**Work to complete**
Filter on the word "Immm": copy each matching line from the listing below.

**Supplied information**
◇ ◇ ◇ ◇ ◇ ◇ ◇
A fitted model's guesses for possibly hypothetical materials (not calculations)

When La7Fe3SiC8Se in P-4m2 is calculated with ML-r2SCAN meta-GGA, the reflectivity at 633 nm is 42.0 %.

We ran ML-r2SCAN meta-GGA on Ti2AuPtCu2Al2 in P-4m2 and found that its reflectivity at 633 nm is 48.0 %.

We ran ML-r2SCAN meta-GGA on Ta4Be3 in P6/mmm and found that its reflectivity at 633 nm is 57.8 %.

When Nb9Al5Ni3Ir3 in P21/m is calculated with ML-r2SCAN meta-GGA, the reflectivity at 633 nm is 57.8 %.

We ran ML-r2SCAN meta-GGA on PuPd6Sn2 in C2/m and found that its reflectivity at 633 nm is 57.4 %.

We ran ML-r2SCAN meta-GGA on La2Ga18FePt3 in P63mc and found that its reflectivity at 633 nm is 62.1 %.

We ran ML-r2SCAN meta-GGA on Cu3PtGe3 in Cmcm and found that its reflectivity at 633 nm is 67.1 %.

We ran ML-r2SCAN meta-GGA on Ba2Pd4GaSn3 in P-4m2 and found that its reflectivity at 633 nm is 67.7 %.

When Ti5AgIn2 in I4/mmm is calculated with ML-r2SCAN meta-GGA, the reflectivity at 633 nm is 54.1 %.

We ran ML-r2SCAN meta-GGA on RhGeSb in P21/c and found that its reflectivity at 633 nm is 45.3 %.

When Y5ZrPd6 in Immm is calculated with ML-r2SCAN meta-GGA, the reflectivity at 633 nm is 57.7 %.

When MgPdP in P21/m is calculated with ML-r2SCAN meta-GGA, the reflectivity at 633 nm is 29.8 %.

When ZrTa14Cr in Cmmm is calculated with ML-r2SCAN meta-GGA, the reflectivity at 633 nm is 56.7 %.

When Y2HfSc15CuO9 in P-3m1 is calculated with ML-r2SCAN meta-GGA, the reflectivity at 633 nm is 49.2 %.

When Hf5Sc6Ga2N5O in Fm-3m is calculated with ML-r2SCAN meta-GGA, the reflectivity at 633 nm is 50.0 %.

We ran ML-r2SCAN meta-GGA on SrLa4Fe4 in I4/m and found that its reflectivity at 633 nm is 55.8 %.

We ran ML-r2SCAN meta-GGA on NiPd6Sb in C2/m and found that its reflectivity at 633 nm is 64.6 %.

When SrMg4Sn2Ru3 in Pnma is calculated with ML-r2SCAN meta-GGA, the reflectivity at 633 nm is 50.9 %.

We ran ML-r2SCAN meta-GGA on Zn3C in P6322 and found that its reflectivity at 633 nm is 51.4 %.

We ran ML-r2SCAN meta-GGA on YRh2CuSc4 in R-3m and found that its reflectivity at 633 nm is 48.0 %.

When Sc6Ru2Au in Immm is calculated with ML-r2SCAN meta-GGA, the reflectivity at 633 nm is 55.9 %.

We ran ML-r2SCAN meta-GGA on PdPtAgIn in Pmmm and found that its reflectivity at 633 nm is 63.0 %.

We ran ML-r2SCAN meta-GGA on CaLa2Ga3Cu12 in R3m and found that its reflectivity at 633 nm is 63.2 %.

When Ba2ZrRh4Ga3 in P-4m2 is calculated with ML-r2SCAN meta-GGA, the reflectivity at 633 nm is 49.8 %.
◇ ◇ ◇ ◇ ◇ ◇ ◇
**Output of the exercise**
When Y5ZrPd6 in Immm is calculated with ML-r2SCAN meta-GGA, the reflectivity at 633 nm is 57.7 %.
When Sc6Ru2Au in Immm is calculated with ML-r2SCAN meta-GGA, the reflectivity at 633 nm is 55.9 %.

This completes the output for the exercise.